Go through the data and copy each line that holds "hydrogen".

======== Exercise inputs

bare (100) face of TiN, reaction toluidine → C7H8N* + H* (by C-H scission, on the surface's metal atoms; toluidine = p-toluidine), 1.16 nm² cell / r2SCAN+rVV10 / d<sub>TS</sub>(C–H) of the bond cleaved in the reaction: 1.63 Å / lower limit on the imaginary-mode wavenumber at the TS: 827 cm⁻¹ / zero-point correction to the TS energy referenced to the separated reactants: -0.16 eV
H-precovered AlN(0001), reaction CH3(g) + H* → CH4(g) (abstraction by a radical) at a surface Al atom, H on three top atoms in four, 1.00 nm² cell / r2SCAN+rVV10 / R(C-H) in the transition-state geometry, new bond: 1.88 Å / d(Al–H) at the TS (bond cleaved): 1.77 Å / lower bound on ν‡ (imaginary mode, absolute value): 393 cm⁻¹
bare Pt(111) slab, reaction EtOH → C2H5O* + H* (by C-H scission; EtOH = ethanol), 1.07 nm² cell / r2SCAN+rVV10 (remark: its electronic state is in doubt) / d<sub>TS</sub>(C–H) of the bond cleaved in the reaction: 1.54 Å / lower limit on the imaginary-mode wavenumber at the TS: 811 cm⁻¹ / zero-point correction to the TS energy referenced to the separated reactants: -0.14 eV
bare Mo(110) slab, reaction benzaldehyde → C7H5O* + H* (by C-H scission), 1.12 nm² cell / r2SCAN+rVV10 / d<sub>TS</sub>(C–H) of the bond cleaved in the reaction: 1.69 Å / lower limit on the imaginary-mode wavenumber at the TS: 1011 cm⁻¹ / zero-point correction to the TS energy referenced to the separated reactants: -0.27 eV
bare Ru(0001) slab, reaction Ru(EtCp)(NC4H4) → C11H12NRu* + H* (by C-H scission; Ru(EtCp)(NC4H4) = (ethylcyclopentadienyl)(pyrrolyl)ruthenium), 1.01 nm² cell / r2SCAN+rVV10 (remark: crowded by its periodic images) / d<sub>TS</sub>(C–H) of the bond cleaved in the reaction: 1.48 Å / lower limit on the imaginary-mode wavenumber at the TS: 775 cm⁻¹ / zero-point correction to the TS energy referenced to the separated reactants: -0.27 eV
2×1-reconstructed Si(001), otherwise H-terminated, reaction CH3* + H* → CH4(g) (recombinative desorption) at the two atoms of one dimer (Si-CH3 and Ge-H), 2.36 nm² cell / r2SCAN+rVV10 (remark: other bonds change too; the surface rearranged as it relaxed) / R(C-H) in the transition-state geometry, new bond: 1.42 Å / d(Si–C) at the TS (bond cleaved): 2.11 Å / d(Ge–H) at the TS (bond cleaved): 2.02 Å / lower bound on ν‡ (imaginary mode, absolute value): 1201 cm⁻¹
bare Cu(111), reaction Mo(cht)(CO)3 → C10H7MoO3* + H* (by C-H scission; Mo(cht)(CO)3 = tricarbonyl(cycloheptatriene)molybdenum), 0.88 nm² cell / r2SCAN+rVV10 (remark: crowded by its periodic images) / d<sub>TS</sub>(C–H) of the bond cleaved in the reaction: 1.56 Å / lower limit on the imaginary-mode wavenumber at the TS: 980 cm⁻¹ / zero-point correction to the TS energy referenced to the separated reactants: -0.28 eV
otherwise hydrogen-terminated Ge(110) surface, reaction CH3* + H* → CH4(g) (recombinative desorption) at two bonded surface atoms (Ge-CH3 and Sn-H), 1.36 nm² cell / r2SCAN+rVV10 (remark: the surface rearranged as it relaxed) / R(C-H) in the transition-state geometry, new bond: 1.58 Å / d(Ge–C) at the TS (bond cleaved): 2.21 Å / d(Sn–H) at the TS (bond cleaved): 2.26 Å / lower bound on ν‡ (imaginary mode, absolute value): 1180 cm⁻¹
bare C54-TiSi2(001), reaction Ru(chd)(CO)3 → C9H7O3Ru* + H* (by C-H scission; Ru(chd)(CO)3 = tricarbonyl(1,3-cyclohexadiene)ruthenium), 1.57 nm² cell / r2SCAN+rVV10 (remark: the slab has a lower form) / d<sub>TS</sub>(C–H) of the bond cleaved in the reaction: 1.74 Å / lower limit on the imaginary-mode wavenumber at the TS: 336 cm⁻¹
(0001) surface of 4H-SiC with H adsorbed on the remaining sites, reaction CH3* + H* → CH4(g) (recombinative desorption) at two neighbouring top atoms (Si-CH3 and Si-H), 0.98 nm² cell / r2SCAN+rVV10 / saddle-point distance R(C···H) of the bond formed in the reaction: 1.23 Å / TS bond length of the scissile Si-C bond: 2.21 Å / TS bond length of the scissile Si-H bond: 2.15 Å / imaginary wavenumber of the transition state (lower limit): 440 cm⁻¹
otherwise H-covered GaN(0001), strained by −1.5% in its plane, reaction CH3* + H* → CH4(g) (recombinative desorption) at two neighbouring top atoms (Ga-CH3 and Ga-H), H on three top atoms in four, 1.02 nm² cell / r2SCAN+rVV10 / R(C-H) in the transition-state geometry, new bond: 1.34 Å / d(Ga–C) at the TS (bond cleaved): 2.19 Å / d(Ga–H) at the TS (bond cleaved): 1.98 Å / lower bound on ν‡ (imaginary mode, absolute value): 1021 cm⁻¹
bare W(110) slab, reaction Ru(dmbd)(CO)3 → C9H9O3Ru* + H* (by C-H scission; Ru(dmbd)(CO)3 = tricarbonyl(2,3-dimethylbutadiene)ruthenium), 1.13 nm² cell / r2SCAN+rVV10 / d<sub>TS</sub>(C–H) of the bond cleaved in the reaction: 1.53 Å / lower limit on the imaginary-mode wavenumber at the TS: 1062 cm⁻¹
otherwise hydrogen-terminated Ge(110) surface, reaction CH3* + H* → CH4(g) (recombinative desorption) at two bonded surface atoms (Ge-CH3 and Ge-H), 1.36 nm² cell / r2SCAN+rVV10 (remark: the surface rearranged as it relaxed) / R(C-H) in the transition-state geometry, new bond: 1.56 Å / d(Ge–C) at the TS (bond cleaved): 2.19 Å / d(Ge–H) at the TS (bond cleaved): 1.95 Å / lower bound on ν‡ (imaginary mode, absolute value): 1236 cm⁻¹
bare Co(0001) slab, reaction Ru(tmm)(CO)3 → C7H5O3Ru* + H* (by C-H scission; Ru(tmm)(CO)3 = tricarbonyl(trimethylenemethane)ruthenium), 0.84 nm² cell / r2SCAN+rVV10 / d<sub>TS</sub>(C–H) of the bond cleaved in the reaction: 1.73 Å / lower limit on the imaginary-mode wavenumber at the TS: 869 cm⁻¹ / zero-point correction to the TS energy referenced to the separated reactants: -0.29 eV
H-precovered Al<sub>0.25</sub>Ga<sub>0.75</sub>N(0001), reaction Mg(C5H5)2(g) + H* → MgC5H5* + C5H6(g) (exchange with a surface group; the molecule's C atom bonds to the surface group's H atom, and the rest of the molecule stays on the surface) at a surface Ga atom, H on three top atoms in four, 1.04 nm² cell / r2SCAN+rVV10 (remark: crowded by its periodic images; one random arrangement of the alloy; other bonds change too) / R(C-H) in the transition-state geometry, new bond: 1.30 Å / TS bond length r(Mg–C), shortest of 5 bonds broken in the reaction: 2.42 Å / TS bond length r(Mg–C), longest of 5 bonds broken in the reaction: 3.20 Å / d(Ga–H) at the TS (bond cleaved): 2.10 Å / lower bound on ν‡ (imaginary mode, absolute value): 367 cm⁻¹
Si(100)-(2×1), with one F on each dimer atom, etch step (*Si)CF3 + HF(g) → *SiF + CHF3(g) (HF breaking the last C-Si back bond; once the site has reacted with 2 F2; C in place of the reacting Si atom), 1.18 nm² cell / r2SCAN+rVV10 / C-H distance at the transition state (a bond that the reaction forms): 1.43 Å / Si-F distance at the transition state (a bond that the reaction forms): 2.36 Å / scissile H–F bond length in the transition structure: 1.13 Å / scissile C–Si bond length in the transition structure: 2.58 Å / lower bound for the imaginary wavenumber at the transition state: 870 cm⁻¹
otherwise H-covered GaN(0001), reaction CH3* + H* → CH4(g) (recombinative desorption) at two neighbouring top atoms (Sc-CH3 and Ga-H), H on three top atoms in four, 1.05 nm² cell / r2SCAN+rVV10 / R(C-H) in the transition-state geometry, new bond: 1.54 Å / d(Sc–C) at the TS (bond cleaved): 2.30 Å / d(Ga–H) at the TS (bond cleaved): 1.91 Å / lower bound on ν‡ (imaginary mode, absolute value): 1158 cm⁻¹
bare CoSi2(111), ending in a Si-Co-Si trilayer, reaction Hf(NMe2)4 → C8H23HfN4* + H* (by C-H scission; Hf(NMe2)4 = tetrakis(dimethylamido)hafnium), 1.10 nm² cell / r2SCAN+rVV10 / d<sub>TS</sub>(C–H) of the bond cleaved in the reaction: 1.53 Å / lower limit on the imaginary-mode wavenumber at the TS: 950 cm⁻¹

================

Task solution:
otherwise hydrogen-terminated Ge(110) surface, reaction CH3* + H* → CH4(g) (recombinative desorption) at two bonded surface atoms (Ge-CH3 and Sn-H), 1.36 nm² cell / r2SCAN+rVV10 (remark: the surface rearranged as it relaxed) / R(C-H) in the transition-state geometry, new bond: 1.58 Å / d(Ge–C) at the TS (bond cleaved): 2.21 Å / d(Sn–H) at the TS (bond cleaved): 2.26 Å / lower bound on ν‡ (imaginary mode, absolute value): 1180 cm⁻¹
otherwise hydrogen-terminated Ge(110) surface, reaction CH3* + H* → CH4(g) (recombinative desorption) at two bonded surface atoms (Ge-CH3 and Ge-H), 1.36 nm² cell / r2SCAN+rVV10 (remark: the surface rearranged as it relaxed) / R(C-H) in the transition-state geometry, new bond: 1.56 Å / d(Ge–C) at the TS (bond cleaved): 2.19 Å / d(Ge–H) at the TS (bond cleaved): 1.95 Å / lower bound on ν‡ (imaginary mode, absolute value): 1236 cm⁻¹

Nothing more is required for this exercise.